Exactly the lines from the opening of the records through the line containing "C 3.355 0.844 3.279" should be copied, with both included.
<<<<
Relaxed structures from a DFT study of a regular C-C bond near the interface of SiO2 on the polar faces of 4H-SiC (model 4)

They can include metastable forms and reference structures, such as a clean host or a free molecule. Learned potentials proposed many of the starting structures, and made any amorphous part.

A reaction's end (C92H10O63Si118), relaxed in HSE06:
283
Lattice="11.0972 0 0 -0.4268 11.089 0 -0.2095 -0.4619 25.8273" pbc="T T T"
C 10.214 9.209 0.566
C 1.644 0.389 0.73
C 9.736 1.12 0.732
C 6.708 1.915 0.699
C 0.761 3.326 0.725
C 8.883 4.119 0.66
C 7.174 9.958 0.683
C 3.767 2.571 0.846
C 5.92 4.711 0.818
C 2.943 5.53 0.794
C -0.042 6.278 0.777
C 8.045 7.027 0.806
C 5.068 7.733 0.842
C 2.184 8.56 0.775
C 4.178 10.662 0.761
Si 6.315 0.147 1.267
Si 8.448 2.369 1.308
Si 1.681 6.788 1.323
Si 9.769 7.517 1.324
Si 0.804 9.742 1.326
Si 8.917 10.454 1.266
Si 3.348 0.838 1.393
Si 0.349 1.605 1.359
Si 2.477 3.814 1.371
Si 10.593 4.567 1.355
Si 7.625 5.301 1.388
Si 4.644 6.001 1.377
Si 6.769 8.236 1.394
Si 5.443 3.054 1.532
Si 3.84 8.968 1.533
C 6.35 0.126 3.202
C 0.365 1.596 3.245
C 8.47 2.347 3.219
C 10.604 4.555 3.246
C 1.664 6.789 3.233
C 9.766 7.522 3.227
C 0.796 9.723 3.227
C 8.911 10.457 3.187
C 3.355 0.844 3.279
C 2.49 3.81 3.267
C 7.624 5.29 3.273
C 4.656 6.015 3.275
C 6.775 8.254 3.274
C 5.477 3.057 3.362
C 3.809 8.985 3.363
Si 9.75 1.101 3.843
Si 1.643 0.36 3.876
Si 6.78 1.83 3.891
Si 3.759 2.571 3.921
Si 0.784 3.321 3.879
Si 8.905 4.058 3.878
Si 5.925 4.796 3.919
Si 2.933 5.539 3.874
Si -0.051 6.288 3.855
Si 8.063 7.022 3.877
Si 5.085 7.741 3.922
Si 2.076 8.497 3.895
Si 10.184 9.237 3.855
Si 7.201 9.983 3.851
Si 4.23 10.725 3.904
C 9.753 1.1 5.739
C -0.056 6.28 5.745
C 10.184 9.241 5.744
C 7.198 9.982 5.745
C 1.649 0.364 5.763
C 6.779 1.833 5.777
C 3.776 2.575 5.792
C 0.789 3.316 5.762
C 8.908 4.053 5.762
C 5.925 4.798 5.79
C 2.931 5.538 5.76
C 8.057 7.018 5.76
C 5.072 7.754 5.791
C 2.073 8.499 5.774
C 4.223 10.724 5.783
Si 8.058 0.604 6.396
Si 5.069 1.35 6.421
Si 2.07 2.093 6.407
Si 10.183 2.82 6.396
Si 7.207 3.561 6.404
Si 4.21 4.303 6.399
Si 1.221 5.043 6.381
Si 9.335 5.781 6.382
Si 6.349 6.526 6.403
Si 3.357 7.26 6.399
Si 0.364 8.006 6.386
Si 8.475 8.75 6.378
Si 5.497 9.487 6.41
Si 2.509 10.227 6.399
Si 10.609 10.966 6.381
C -0.056 -0.116 8.27
C 8.058 0.603 8.284
C 5.072 1.346 8.315
C 2.079 2.102 8.296
C 10.185 2.818 8.297
C 7.209 3.562 8.293
C 4.217 4.298 8.278
C 1.222 5.04 8.265
C 9.329 5.781 8.27
C 6.337 6.532 8.277
C 3.355 7.254 8.286
C 0.362 8.007 8.275
C 8.47 8.752 8.266
C 5.491 9.489 8.31
C 2.51 10.226 8.289
Si 1.656 0.378 8.898
Si 9.753 1.091 8.925
Si 6.79 1.834 8.918
Si 3.793 2.582 8.927
Si 0.792 3.329 8.923
Si 8.916 4.059 8.92
Si 5.923 4.805 8.887
Si 2.931 5.515 8.894
Si -0.058 6.268 8.879
Si 8.042 7.022 8.874
Si 5.056 7.761 8.918
Si 2.079 8.493 8.893
Si 10.176 9.252 8.878
Si 7.202 9.98 8.93
Si 4.207 10.714 8.952
C 5.928 4.815 10.75
C -0.053 6.268 10.748
C 8.036 7.03 10.737
C 10.176 9.258 10.748
C 1.661 0.391 10.767
C 9.744 1.082 10.824
C 6.805 1.83 10.794
C 3.822 2.582 10.822
C 0.789 3.33 10.82
C 8.921 4.066 10.819
C 2.932 5.49 10.768
C 5.046 7.762 10.811
C 2.076 8.486 10.768
C 7.195 9.984 10.831
C 4.198 10.711 10.868
Si 9.759 7.518 11.302
Si 0.797 9.744 11.337
Si 0.352 1.593 11.404
Si 5.561 3.09 11.388
Si 7.625 5.311 11.387
Si 4.624 6.019 11.389
Si 1.664 6.737 11.355
Si 6.765 8.255 11.418
Si 6.344 0.131 11.481
Si 3.353 0.888 11.475
Si 8.496 2.342 11.467
Si 2.515 3.761 11.462
Si 10.616 4.584 11.477
Si 3.751 8.974 11.485
Si 8.902 10.439 11.499
C 9.752 7.514 13.112
C 5.718 3.143 13.232
C 1.698 6.666 13.197
C 0.794 9.736 13.17
C 0.315 1.58 13.26
C 7.619 5.345 13.263
C 4.597 6.006 13.261
C 6.761 8.248 13.309
C 6.325 0.151 13.388
C 3.268 0.939 13.403
C 8.524 2.359 13.383
C 2.484 3.634 13.387
H 4.716 2.89 13.496
C 10.595 4.634 13.467
C 3.715 8.972 13.45
C 8.894 10.393 13.51
Si 8.117 7.048 13.798
Si 1.557 0.312 13.858
Si 5.921 4.85 13.863
Si 2.926 5.418 13.888
Si -0.012 6.479 13.909
Si 5.067 7.704 13.918
Si 1.883 8.401 13.914
Si 10.319 9.079 13.92
Si 9.753 1.077 13.966
Si 6.832 1.879 13.998
Si 0.706 3.296 13.953
Si 8.852 4.14 13.991
Si 7.108 9.942 14.048
Si 4.155 10.757 13.998
C 3.058 2.318 14.179
H 2.231 2.096 14.827
C 0.358 8.001 15.133
O 4.052 2.522 15.161
O 8.451 7.012 15.411
O 1.335 0.375 15.509
O 5.732 4.948 15.491
O 2.833 5.435 15.519
O 5.344 7.522 15.537
O 9.928 1.133 15.615
O 7.004 1.933 15.631
O 0.658 3.003 15.606
O 8.613 4.386 15.617
O 4.22 10.602 15.629
O 6.753 9.859 15.679
H 3.641 2.889 15.949
Si 0.315 1.489 16.163
H 0.36 8.049 16.214
Si 8.476 5.778 16.465
Si 5.639 6.231 16.488
Si 5.441 10.195 16.611
Si 2.931 5.506 17.12
Si 6.764 1.838 17.219
O 7.073 6.069 17.282
O 9.81 5.764 17.372
O 6.232 0.364 17.543
O 4.34 6.26 17.471
O 5.599 2.887 17.596
O 1.477 6.09 17.554
O 0.477 1.438 17.744
O 3.253 4.079 17.832
O 4.886 9.189 17.778
O 8.042 1.975 18.224
Si -0.006 6.217 18.225
Si 4.518 3.435 18.648
O -0.324 7.773 18.562
Si 0.225 0.876 19.231
O 10.496 10.383 19.162
Si 4.58 9.619 19.322
O 3.932 -0.268 19.462
O 3.783 2.283 19.457
O 0.047 5.256 19.547
Si -0.018 8.952 19.623
O 5.395 4.333 19.687
O 10.118 1.773 19.85
Si 8.499 1.955 19.791
O 1.58 9.014 19.778
O 5.948 10.01 20.028
O 1.6 0.969 20.078
Si 3.216 0.982 20.177
O 2.247 6.473 20.245
O 4.022 8.368 20.197
O 7.913 3.369 20.373
Si 2.526 8.025 20.636
O 7.953 0.758 20.754
Si 1.075 5.465 20.761
Si 6.445 3.895 20.856
O 8.242 9.273 20.956
O 10.562 8.479 21.082
Si 7.058 10.345 21.107
O 1.791 4.162 21.406
O 5.804 2.608 21.586
O 3.644 1.108 21.746
O 8.573 6.752 21.746
Si 9.149 8.261 21.81
O 6.556 5.14 21.875
O 0.383 6.184 22.034
O 2.142 8.207 22.213
Si 4.572 2.181 22.514
O 6.542 10.066 22.621
Si 7.487 6.106 22.763
O 3.788 3.532 22.931
Si 2.433 4.37 22.899
Si 1.378 7.022 23.03
O 2.592 5.946 23.307
O 6.63 7.375 23.386
O 9.196 8.568 23.413
Si 6.239 8.94 23.75
O 5.199 1.571 23.885
O 8.227 5.174 23.906
O 4.634 9.029 23.975
O 0.973 1.42 24.132
O 7.653 2.552 24.071
O 10.12 3.265 24.112
O 1.482 3.901 24.089
O -0.012 10.053 24.094
O 2.968 -0.345 24.167
O 0.331 7.464 24.181
Si 10.378 8.677 24.527
Si 8.649 3.734 24.596
Si 1.47 0.001 24.703
Si 0.468 2.841 24.707
Si 6.267 2.284 24.875
Si 3.461 9.623 24.901
O 7.03 9.448 25.071
O 5.742 3.838 25.245
O 2.447 8.332 25.232
H 9.537 0.671 25.461
H 2.765 5.077 25.531
H -0.252 5.804 25.511
H 7.798 6.559 25.544
H 3.626 2.118 25.581
H 4.795 7.281 25.578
>>>>
_Expected answer_.
Relaxed structures from a DFT study of a regular C-C bond near the interface of SiO2 on the polar faces of 4H-SiC (model 4)

They can include metastable forms and reference structures, such as a clean host or a free molecule. Learned potentials proposed many of the starting structures, and made any amorphous part.

A reaction's end (C92H10O63Si118), relaxed in HSE06:
283
Lattice="11.0972 0 0 -0.4268 11.089 0 -0.2095 -0.4619 25.8273" pbc="T T T"
C 10.214 9.209 0.566
C 1.644 0.389 0.73
C 9.736 1.12 0.732
C 6.708 1.915 0.699
C 0.761 3.326 0.725
C 8.883 4.119 0.66
C 7.174 9.958 0.683
C 3.767 2.571 0.846
C 5.92 4.711 0.818
C 2.943 5.53 0.794
C -0.042 6.278 0.777
C 8.045 7.027 0.806
C 5.068 7.733 0.842
C 2.184 8.56 0.775
C 4.178 10.662 0.761
Si 6.315 0.147 1.267
Si 8.448 2.369 1.308
Si 1.681 6.788 1.323
Si 9.769 7.517 1.324
Si 0.804 9.742 1.326
Si 8.917 10.454 1.266
Si 3.348 0.838 1.393
Si 0.349 1.605 1.359
Si 2.477 3.814 1.371
Si 10.593 4.567 1.355
Si 7.625 5.301 1.388
Si 4.644 6.001 1.377
Si 6.769 8.236 1.394
Si 5.443 3.054 1.532
Si 3.84 8.968 1.533
C 6.35 0.126 3.202
C 0.365 1.596 3.245
C 8.47 2.347 3.219
C 10.604 4.555 3.246
C 1.664 6.789 3.233
C 9.766 7.522 3.227
C 0.796 9.723 3.227
C 8.911 10.457 3.187
C 3.355 0.844 3.279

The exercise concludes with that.